Instructions to follow —
Output the following data exactly.

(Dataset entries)
# # # # # # #

a NbGa₂Al(101) slab (space group I-4m2) (Ga termination above Al and, on the other side, Ga termination above Nb) was studied in r2SCAN, where its average surface energy equals 1.93 J/m² and its mean direction-averaged surface stress (tensile positive) equals 1.6 N/m.
a Zr₄CO(10-1) slab (space group P2/m) (Zr termination above C and, on the other side, Zr termination above O) was studied in r2SCAN, where its average surface energy equals 1.84 J/m² and its mean direction-averaged surface stress (tensile positive) equals 1.8 N/m.
an In₂SbAs(001) slab (space group P-4m2) (a half layer of In termination above As and, on the other side, a half layer of In termination above Sb) was studied in r2SCAN+rVV10, where its average surface energy equals 0.74 J/m² and its mean direction-averaged surface stress (tensile positive) equals 0.4 N/m.
Within r2SCAN, the (11-1) surface of Cu2ZnSnSeS3 (space group P1) (ending in Se over CuZn and, on the other side, ending in SnS2 over Cu) is found to have an average surface energy of 0.54 J/m² and a mean direction-averaged surface stress (tensile positive) of 0.5 N/m.
Within r2SCAN, the (111) surface of Sr6Mg23 (space group Fm-3m) (ending in Mg over 3 Mg and, on the other side, ending in 3 Mg over 3 Sr) is found to have an average surface energy of 0.68 J/m² and a mean direction-averaged surface stress (tensile positive) of 0.4 N/m.
Within r2SCAN, a Co₂GaAl(100) slab (space group P4/mmm) (CoGa termination above CoAl and, on the other side, CoAl termination above CoGa) is found to have an average surface energy of 2.00 J/m² and a mean direction-averaged surface stress (tensile positive) of 2.4 N/m.
Within r2SCAN, the (10-11) surface of CuGeAsS (space group R3m) (ending in half a plane of Cu over As and, on the other side, ending in half a plane of Cu over S) is found to have an average surface energy of 0.81 J/m² and a mean direction-averaged surface stress (tensile positive) of 0.5 N/m.
Within r2SCAN+U, a Sr₂VO(PO₄)₂(10-1) slab (space group Cc) (2 O termination above O and, on the other side, 2 O termination above 2 O and Sr₂VOP₂) is found to have an average surface energy of 0.63 J/m², an offset of the empty surface band minimum below the bulk CBM of 0.54 eV and a mean direction-averaged surface stress (tensile positive) of 1.1 N/m.
The (10-11) surface of Hf2VFe3 (space group R-3m) (ending in Hf over Fe and, on the other side, ending in VFe2 over Hf) was studied in r2SCAN, where its average surface energy equals 2.57 J/m² and its mean direction-averaged surface stress (tensile positive) equals 1.3 N/m.
a Ca₂CuF₈(110) slab (space group C2/m) (F termination above F and Cu and, on the other side, F termination above Ca) was studied in r2SCAN (remark: The electron affinity lies outside the usual range, so it may be wrong), where its average surface energy equals 0.57 J/m² and its mean direction-averaged surface stress (tensile positive) equals 0.3 N/m.
a Sr₂Ni₃CuSi₂(0001) slab (space group P3m1) (a half layer of Sr termination above Ni and, on the other side, a half layer of Sr termination above Cu) was studied in r2SCAN, where its average surface energy equals 1.06 J/m² and its mean direction-averaged surface stress (tensile positive) equals 0.7 N/m.
Within r2SCAN, a Pr₂Ni₅B₄(001) slab (space group C2/m) (Ni termination above Pr and, on the other side, Pr termination above B) is found to have an average surface energy of 1.45 J/m² and a mean direction-averaged surface stress (tensile positive) of 1.8 N/m.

# # # # # # #

Answer space —
a NbGa₂Al(101) slab (space group I-4m2) (Ga termination above Al and, on the other side, Ga termination above Nb) was studied in r2SCAN, where its average surface energy equals 1.93 J/m² and its mean direction-averaged surface stress (tensile positive) equals 1.6 N/m.
a Zr₄CO(10-1) slab (space group P2/m) (Zr termination above C and, on the other side, Zr termination above O) was studied in r2SCAN, where its average surface energy equals 1.84 J/m² and its mean direction-averaged surface stress (tensile positive) equals 1.8 N/m.
an In₂SbAs(001) slab (space group P-4m2) (a half layer of In termination above As and, on the other side, a half layer of In termination above Sb) was studied in r2SCAN+rVV10, where its average surface energy equals 0.74 J/m² and its mean direction-averaged surface stress (tensile positive) equals 0.4 N/m.
Within r2SCAN, the (11-1) surface of Cu2ZnSnSeS3 (space group P1) (ending in Se over CuZn and, on the other side, ending in SnS2 over Cu) is found to have an average surface energy of 0.54 J/m² and a mean direction-averaged surface stress (tensile positive) of 0.5 N/m.
Within r2SCAN, the (111) surface of Sr6Mg23 (space group Fm-3m) (ending in Mg over 3 Mg and, on the other side, ending in 3 Mg over 3 Sr) is found to have an average surface energy of 0.68 J/m² and a mean direction-averaged surface stress (tensile positive) of 0.4 N/m.
Within r2SCAN, a Co₂GaAl(100) slab (space group P4/mmm) (CoGa termination above CoAl and, on the other side, CoAl termination above CoGa) is found to have an average surface energy of 2.00 J/m² and a mean direction-averaged surface stress (tensile positive) of 2.4 N/m.
Within r2SCAN, the (10-11) surface of CuGeAsS (space group R3m) (ending in half a plane of Cu over As and, on the other side, ending in half a plane of Cu over S) is found to have an average surface energy of 0.81 J/m² and a mean direction-averaged surface stress (tensile positive) of 0.5 N/m.
Within r2SCAN+U, a Sr₂VO(PO₄)₂(10-1) slab (space group Cc) (2 O termination above O and, on the other side, 2 O termination above 2 O and Sr₂VOP₂) is found to have an average surface energy of 0.63 J/m², an offset of the empty surface band minimum below the bulk CBM of 0.54 eV and a mean direction-averaged surface stress (tensile positive) of 1.1 N/m.
The (10-11) surface of Hf2VFe3 (space group R-3m) (ending in Hf over Fe and, on the other side, ending in VFe2 over Hf) was studied in r2SCAN, where its average surface energy equals 2.57 J/m² and its mean direction-averaged surface stress (tensile positive) equals 1.3 N/m.
a Ca₂CuF₈(110) slab (space group C2/m) (F termination above F and Cu and, on the other side, F termination above Ca) was studied in r2SCAN (remark: The electron affinity lies outside the usual range, so it may be wrong), where its average surface energy equals 0.57 J/m² and its mean direction-averaged surface stress (tensile positive) equals 0.3 N/m.
a Sr₂Ni₃CuSi₂(0001) slab (space group P3m1) (a half layer of Sr termination above Ni and, on the other side, a half layer of Sr termination above Cu) was studied in r2SCAN, where its average surface energy equals 1.06 J/m² and its mean direction-averaged surface stress (tensile positive) equals 0.7 N/m.
Within r2SCAN, a Pr₂Ni₅B₄(001) slab (space group C2/m) (Ni termination above Pr and, on the other side, Pr termination above B) is found to have an average surface energy of 1.45 J/m² and a mean direction-averaged surface stress (tensile positive) of 1.8 N/m.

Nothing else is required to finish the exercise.